§ Task to carry out
When the line containing "O 5.645 2.034 44.597" appears in the entries below, begin printing there and stop after the line containing "H 3.063 8.138 50.651"; print each of those lines exactly and no other line.

(Stored records)
Relaxed structures: P212121 ZnO2H2(010) on P63/mmc WSe2(0001)

2 cells of ZnO2H2(010) on 9 of WSe2(0001), with [100] along [11-20]; the film is strained by +3.9% and +1.6% in the plane and −2.4% along its normal. The learned potential PET-MAD placed the film on the substrate, for up to three pairs of terminations. DFT then relaxed up to 6 Å on each side of the interface, with the rest of the substrate held and the rest of the film rigid, and the same atoms of each slab alone.

The interface (64 H, 64 O, 72 Se, 36 W and 32 Zn atoms), relaxed in r2SCAN+rVV10:
268
Lattice="9.8979 0 0 -4.949 8.5719 0 0 0 57.6" pbc="T T F"
Se 1.656 0.946 6.762
Se 4.955 0.946 6.762
Se 8.255 0.946 6.762
Se 0.006 3.803 6.762
Se 3.306 3.803 6.762
Se 6.605 3.803 6.762
Se -1.643 6.66 6.762
Se 1.656 6.66 6.762
Se 4.955 6.66 6.762
W 0.004 1.898 8.426
W 3.303 1.898 8.426
W 6.602 1.898 8.426
W -1.646 4.755 8.426
W 1.653 4.755 8.426
W 4.953 4.755 8.426
W -3.296 7.613 8.426
W 0.004 7.613 8.426
W 3.303 7.613 8.426
Se 1.654 0.945 10.086
Se 4.953 0.945 10.086
Se 8.252 0.945 10.086
Se 0.004 3.802 10.086
Se 3.303 3.802 10.086
Se 6.603 3.802 10.086
Se -1.646 6.66 10.086
Se 1.653 6.66 10.086
Se 4.953 6.66 10.086
Se 0 1.905 13.402
Se 3.299 1.905 13.402
Se 6.599 1.905 13.402
Se -1.65 4.762 13.402
Se 1.65 4.762 13.402
Se 4.949 4.762 13.402
Se -3.299 7.619 13.402
Se 0 7.619 13.402
Se 3.299 7.619 13.402
W 1.65 0.952 15.069
W 4.949 0.952 15.069
W 8.248 0.952 15.069
W 0 3.81 15.069
W 3.299 3.81 15.069
W 6.599 3.81 15.069
W -1.65 6.667 15.069
W 1.65 6.667 15.069
W 4.949 6.667 15.069
Se 0 1.905 16.735
Se 3.299 1.905 16.735
Se 6.599 1.905 16.735
Se -1.65 4.762 16.735
Se 1.65 4.762 16.735
Se 4.949 4.762 16.735
Se -3.299 7.619 16.735
Se 0 7.619 16.735
Se 3.299 7.619 16.735
Se 1.65 0.952 19.944
Se 4.949 0.952 19.944
Se 8.248 0.952 19.944
Se 0 3.81 19.944
Se 3.299 3.81 19.944
Se 6.599 3.81 19.944
Se -1.65 6.667 19.944
Se 1.65 6.667 19.944
Se 4.949 6.667 19.944
W 0 1.905 21.61
W 3.299 1.905 21.61
W 6.599 1.905 21.61
W -1.65 4.762 21.61
W 1.65 4.762 21.61
W 4.949 4.762 21.61
W -3.299 7.619 21.61
W 0 7.619 21.61
W 3.299 7.619 21.61
Se 1.65 0.952 23.276
Se 4.949 0.952 23.276
Se 8.248 0.952 23.276
Se 0 3.81 23.276
Se 3.299 3.81 23.276
Se 6.599 3.81 23.276
Se -1.65 6.667 23.276
Se 1.65 6.667 23.276
Se 4.949 6.667 23.276
Se -0.004 0.005 26.512
Se 3.3 0.002 26.522
Se 6.587 0.009 26.515
Se -1.646 2.865 26.533
Se 1.644 2.853 26.545
Se 4.934 2.855 26.52
Se 3.283 5.706 26.521
Se 6.6 5.702 26.539
Se -0.004 5.71 26.556
W -0.011 1.895 28.202
W 3.301 1.896 28.2
W 6.591 1.918 28.181
W -1.652 4.748 28.215
W 1.654 4.757 28.207
W 4.928 4.752 28.184
W -3.304 7.625 28.178
W -0.003 7.634 28.197
W 3.292 7.621 28.17
Se 6.606 0.028 29.829
Se 6.568 5.719 29.839
Se 4.939 8.553 29.837
Se 1.646 2.839 29.867
Se 8.24 2.84 29.875
Se 4.943 2.855 29.867
Se 0.01 5.723 29.872
Se 3.3 5.727 29.858
Se -1.662 8.567 29.856
H 1.964 3.692 32.399
H 7.091 3.8 32.412
O -3.202 7.714 32.438
O 4.757 0.623 32.485
Zn 5.928 6.023 32.542
O 1.759 7.524 32.506
H 1.045 8.25 32.493
H -3.948 8.406 32.506
O -0.28 0.714 32.603
Zn 0.835 5.911 32.563
O 1.953 4.419 33.035
H 5.042 1.297 33.127
O 6.956 4.479 33.083
H 3.556 5.515 33.18
H -0.009 1.345 33.293
H -1.489 5.541 33.327
Zn -1.533 8.133 33.304
Zn 3.408 8.068 33.322
O 4.227 6.189 33.397
O -0.808 6.225 33.484
H 6.388 1.333 34.839
O 0.737 2.04 34.818
O 5.688 2.022 34.761
H 1.438 1.35 34.877
Zn 1.63 3.742 34.881
Zn 6.571 3.723 34.883
O 7.841 0.334 35.037
O 2.903 0.367 35.026
H -0.023 5.64 34.996
H 4.947 5.62 34.968
O 0.431 5.083 35.665
O 5.386 5.079 35.66
H -2.406 8.323 35.7
H 2.522 8.306 35.721
Zn -0.857 1.627 35.858
Zn 4.116 1.643 35.853
H -1.029 4.048 35.882
H 3.929 4.064 35.876
O -1.75 3.387 35.983
O 3.211 3.4 35.973
O -3.103 7.658 37.206
O 1.844 7.656 37.212
Zn 0.91 5.947 37.346
Zn 5.859 5.947 37.346
H -3.793 8.356 37.307
H 1.155 8.356 37.307
O -0.307 0.755 37.507
O 4.642 0.755 37.507
H 2.479 4.054 37.465
H 7.428 4.054 37.465
H 0.041 1.347 38.219
H 4.99 1.347 38.219
O 2.138 4.652 38.174
O 7.087 4.652 38.174
Zn -1.543 8.041 38.337
Zn 3.406 8.041 38.337
H -1.374 5.655 38.369
H 3.575 5.655 38.369
O -0.649 6.309 38.494
O 4.3 6.309 38.494
O 0.696 2.034 39.661
O 5.645 2.034 39.661
H 1.387 1.338 39.772
H 6.335 1.338 39.772
Zn 1.63 3.746 39.815
Zn 6.579 3.746 39.815
H 0.064 5.649 39.924
H 5.013 5.649 39.924
O 2.854 0.365 39.973
O 7.803 0.365 39.973
O 0.401 5.049 40.634
O 5.35 5.049 40.634
H -2.443 8.345 40.684
H 2.506 8.345 40.684
Zn -0.864 1.651 40.808
Zn 4.085 1.651 40.808
H -1.032 4.029 40.836
H 3.917 4.029 40.836
O -1.761 3.379 40.959
O 3.188 3.379 40.959
O -3.104 7.659 42.129
O 1.845 7.659 42.129
H -3.793 8.356 42.243
H 1.155 8.356 42.243
Zn 0.91 5.947 42.282
Zn 5.859 5.947 42.282
O -0.307 0.755 42.443
O 4.642 0.755 42.443
H 2.479 4.054 42.401
H 7.428 4.054 42.401
O 2.138 4.652 43.11
O 7.087 4.652 43.11
H 0.041 1.347 43.155
H 4.99 1.347 43.155
H -1.374 5.655 43.306
H 3.575 5.655 43.306
Zn -1.543 8.041 43.273
Zn 3.406 8.041 43.273
O -0.649 6.309 43.43
O 4.3 6.309 43.43
O 0.696 2.034 44.597
O 5.645 2.034 44.597
H 1.387 1.338 44.708
H 6.335 1.338 44.708
Zn 1.63 3.746 44.751
Zn 6.579 3.746 44.751
O 2.854 0.365 44.909
O 7.803 0.365 44.909
H 0.064 5.649 44.86
H 5.013 5.649 44.86
O 0.401 5.049 45.57
O 5.35 5.049 45.57
H -2.443 8.345 45.621
H 2.506 8.345 45.621
Zn -0.864 1.651 45.745
Zn 4.085 1.651 45.745
H -1.032 4.029 45.772
H 3.917 4.029 45.772
O -1.761 3.379 45.895
O 3.188 3.379 45.895
O -3.125 7.668 47.087
O 1.824 7.668 47.087
Zn 0.931 5.904 47.234
Zn 5.88 5.904 47.234
H -3.848 8.326 47.193
H 1.101 8.326 47.193
O -0.336 0.769 47.397
O 4.613 0.769 47.397
H 2.48 4.024 47.474
H 7.429 4.024 47.474
H 0.113 1.342 48.057
H 5.062 1.342 48.057
O 2.125 4.653 48.135
O 7.074 4.653 48.135
H -1.355 5.622 48.236
H 3.594 5.622 48.236
Zn -1.543 8.004 48.175
Zn 3.406 8.004 48.175
O -0.655 6.315 48.295
O 4.294 6.315 48.295
O 0.829 2 49.579
O 5.778 2 49.579
H 1.455 1.288 49.801
H 6.404 1.288 49.801
Zn 1.607 3.908 49.919
Zn 6.556 3.908 49.919
O 3.048 0.24 49.963
O 7.997 0.24 49.963
H -0.056 5.58 49.95
H 4.893 5.58 49.95
Zn -0.911 1.852 50.316
Zn 4.038 1.852 50.316
O 0.217 4.947 50.632
O 5.166 4.947 50.632
H -1.887 8.138 50.651
H 3.063 8.138 50.651
H -1.014 4.099 50.844
H 3.935 4.099 50.844
O -1.757 3.379 50.868
O 3.192 3.379 50.868

The strained slab of P212121 ZnO2H2(010) alone (64 H, 64 O and 32 Zn atoms), relaxed in r2SCAN+rVV10:
160
Lattice="9.8979 0 0 -4.949 8.5719 0 0 0 32" pbc="T T F"
O -3.122 7.665 6.677
O 1.829 7.666 6.674
H -3.868 8.375 6.705
H 1.086 8.38 6.699
O -0.157 0.662 6.917
O 4.788 0.661 6.92
H 1.978 3.872 6.885
H 6.928 3.872 6.888
Zn 0.983 6.147 7.251
Zn 5.931 6.146 7.254
H 0.125 1.293 7.598
H 5.07 1.291 7.602
O 1.981 4.535 7.583
O 6.931 4.536 7.586
Zn -1.541 8.185 7.643
Zn 3.411 8.185 7.639
H -1.382 5.566 7.738
H 3.568 5.566 7.745
O -0.762 6.283 7.966
O 4.188 6.283 7.972
O 0.724 2.028 9.243
O 5.672 2.027 9.245
H 1.429 1.341 9.304
H 6.378 1.341 9.306
O 2.887 0.357 9.416
O 7.839 0.355 9.413
Zn 1.611 3.723 9.369
Zn 6.561 3.722 9.371
H -0.059 5.621 9.481
H 4.891 5.62 9.48
O 0.408 5.067 10.143
O 5.357 5.067 10.143
H -2.415 8.3 10.081
H 2.537 8.298 10.078
Zn -0.857 1.61 10.302
Zn 4.091 1.611 10.303
H -1.036 4.032 10.367
H 3.912 4.034 10.365
O -1.756 3.371 10.455
O 3.193 3.372 10.453
O -3.113 7.662 11.657
O 1.836 7.662 11.657
Zn 0.9 5.949 11.805
Zn 5.849 5.949 11.805
H -3.804 8.358 11.767
H 1.145 8.358 11.767
H 2.469 4.056 11.924
H 7.418 4.056 11.924
O -0.318 0.757 11.966
O 4.631 0.757 11.966
O 2.128 4.654 12.633
O 7.077 4.654 12.633
H 0.03 1.349 12.678
H 4.979 1.349 12.678
H -1.385 5.657 12.829
H 3.564 5.657 12.829
Zn -1.553 8.043 12.796
Zn 3.396 8.043 12.796
O -0.659 6.311 12.953
O 4.29 6.311 12.953
O 0.685 2.037 14.121
O 5.634 2.037 14.121
H 1.376 1.341 14.232
H 6.325 1.341 14.232
Zn 1.619 3.748 14.274
Zn 6.568 3.748 14.274
O 2.844 0.367 14.432
O 7.793 0.367 14.432
H 0.053 5.651 14.383
H 5.003 5.651 14.383
O 0.391 5.051 15.093
O 5.339 5.051 15.093
H -2.454 8.347 15.144
H 2.495 8.347 15.144
Zn -0.874 1.653 15.268
Zn 4.075 1.653 15.268
H -1.042 4.031 15.296
H 3.907 4.031 15.296
O -1.771 3.381 15.419
O 3.178 3.381 15.419
O -3.115 7.661 16.589
O 1.834 7.661 16.589
Zn 0.9 5.949 16.741
Zn 5.849 5.949 16.741
H -3.804 8.358 16.703
H 1.145 8.358 16.703
O -0.318 0.757 16.902
O 4.631 0.757 16.902
H 2.469 4.056 16.86
H 7.418 4.056 16.86
H 0.03 1.349 17.615
H 4.979 1.349 17.615
O 2.128 4.654 17.569
O 7.077 4.654 17.569
Zn -1.553 8.043 17.732
Zn 3.396 8.043 17.732
H -1.385 5.657 17.765
H 3.564 5.657 17.765
O -0.659 6.311 17.889
O 4.29 6.311 17.889
O 0.685 2.037 19.057
O 5.634 2.037 19.057
H 1.376 1.341 19.168
H 6.325 1.341 19.168
Zn 1.619 3.748 19.211
Zn 6.568 3.748 19.211
H 0.053 5.651 19.32
H 5.003 5.651 19.32
O 2.844 0.367 19.369
O 7.793 0.367 19.369
O 0.391 5.051 20.029
O 5.339 5.051 20.029
H -2.454 8.347 20.08
H 2.495 8.347 20.08
Zn -0.874 1.653 20.204
Zn 4.075 1.653 20.204
H -1.042 4.031 20.232
H 3.907 4.031 20.232
O -1.771 3.381 20.355
O 3.178 3.381 20.355
O -3.135 7.671 21.547
O 1.814 7.671 21.547
Zn 0.921 5.906 21.694
Zn 5.87 5.906 21.694
H -3.858 8.329 21.653
H 1.091 8.329 21.653
O -0.347 0.772 21.857
O 4.602 0.772 21.857
H 2.469 4.027 21.934
H 7.418 4.027 21.934
H 0.103 1.344 22.516
H 5.052 1.344 22.516
O 2.115 4.655 22.595
O 7.064 4.655 22.595
Zn -1.554 8.006 22.635
Zn 3.395 8.006 22.635
H -1.365 5.625 22.696
H 3.584 5.625 22.696
O -0.666 6.317 22.754
O 4.283 6.317 22.754
O 0.818 2.002 24.039
O 5.767 2.002 24.039
H 1.444 1.29 24.26
H 6.393 1.29 24.26
O 3.038 0.242 24.423
O 7.987 0.242 24.423
Zn 1.596 3.91 24.378
Zn 6.545 3.91 24.378
H -0.067 5.582 24.41
H 4.882 5.582 24.41
Zn -0.921 1.855 24.775
Zn 4.028 1.855 24.775
O 0.206 4.949 25.091
O 5.155 4.949 25.091
H -1.897 8.14 25.11
H 3.052 8.14 25.11
O -1.768 3.381 25.327
O 3.181 3.381 25.327
H -1.024 4.101 25.303
H 3.925 4.101 25.303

§ Result below
O 5.645 2.034 44.597
H 1.387 1.338 44.708
H 6.335 1.338 44.708
Zn 1.63 3.746 44.751
Zn 6.579 3.746 44.751
O 2.854 0.365 44.909
O 7.803 0.365 44.909
H 0.064 5.649 44.86
H 5.013 5.649 44.86
O 0.401 5.049 45.57
O 5.35 5.049 45.57
H -2.443 8.345 45.621
H 2.506 8.345 45.621
Zn -0.864 1.651 45.745
Zn 4.085 1.651 45.745
H -1.032 4.029 45.772
H 3.917 4.029 45.772
O -1.761 3.379 45.895
O 3.188 3.379 45.895
O -3.125 7.668 47.087
O 1.824 7.668 47.087
Zn 0.931 5.904 47.234
Zn 5.88 5.904 47.234
H -3.848 8.326 47.193
H 1.101 8.326 47.193
O -0.336 0.769 47.397
O 4.613 0.769 47.397
H 2.48 4.024 47.474
H 7.429 4.024 47.474
H 0.113 1.342 48.057
H 5.062 1.342 48.057
O 2.125 4.653 48.135
O 7.074 4.653 48.135
H -1.355 5.622 48.236
H 3.594 5.622 48.236
Zn -1.543 8.004 48.175
Zn 3.406 8.004 48.175
O -0.655 6.315 48.295
O 4.294 6.315 48.295
O 0.829 2 49.579
O 5.778 2 49.579
H 1.455 1.288 49.801
H 6.404 1.288 49.801
Zn 1.607 3.908 49.919
Zn 6.556 3.908 49.919
O 3.048 0.24 49.963
O 7.997 0.24 49.963
H -0.056 5.58 49.95
H 4.893 5.58 49.95
Zn -0.911 1.852 50.316
Zn 4.038 1.852 50.316
O 0.217 4.947 50.632
O 5.166 4.947 50.632
H -1.887 8.138 50.651
H 3.063 8.138 50.651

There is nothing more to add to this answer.